Assignment = Every line below must be reproduced exactly. Copy them all.

Given material =
{"compound": "FeIn2O4(OH)", "space_group": "#160", "method": "r2SCAN+rVV10", "largest atomic moment [μB]": 3.67, "magnetisation [T]": 0.00, "lead of parallel spins over the best other order [meV per magnetic atom]": -286}
{"compound": "magnesium tetrafluoroborate (Mg(BF4)2)", "space_group": "#164", "method": "vdW-DF-cx", "density [g/cm³]": 2.46, "energy above competing phases [meV/atom]": -29}
{"compound": "Na3Ni2O5", "space_group": "#12", "method": "DFT (r2SCAN)", "magnetic moment [μB per atom]": 0.13}
{"compound": "Mn3Ga2O8", "space_group": "#2", "method": "DFT (r2SCAN)", "volume [Å³ per atom]": 10.9}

Answer to this problem =
{"compound": "FeIn2O4(OH)", "space_group": "#160", "method": "r2SCAN+rVV10", "largest atomic moment [μB]": 3.67, "magnetisation [T]": 0.00, "lead of parallel spins over the best other order [meV per magnetic atom]": -286}
{"compound": "magnesium tetrafluoroborate (Mg(BF4)2)", "space_group": "#164", "method": "vdW-DF-cx", "density [g/cm³]": 2.46, "energy above competing phases [meV/atom]": -29}
{"compound": "Na3Ni2O5", "space_group": "#12", "method": "DFT (r2SCAN)", "magnetic moment [μB per atom]": 0.13}
{"compound": "Mn3Ga2O8", "space_group": "#2", "method": "DFT (r2SCAN)", "volume [Å³ per atom]": 10.9}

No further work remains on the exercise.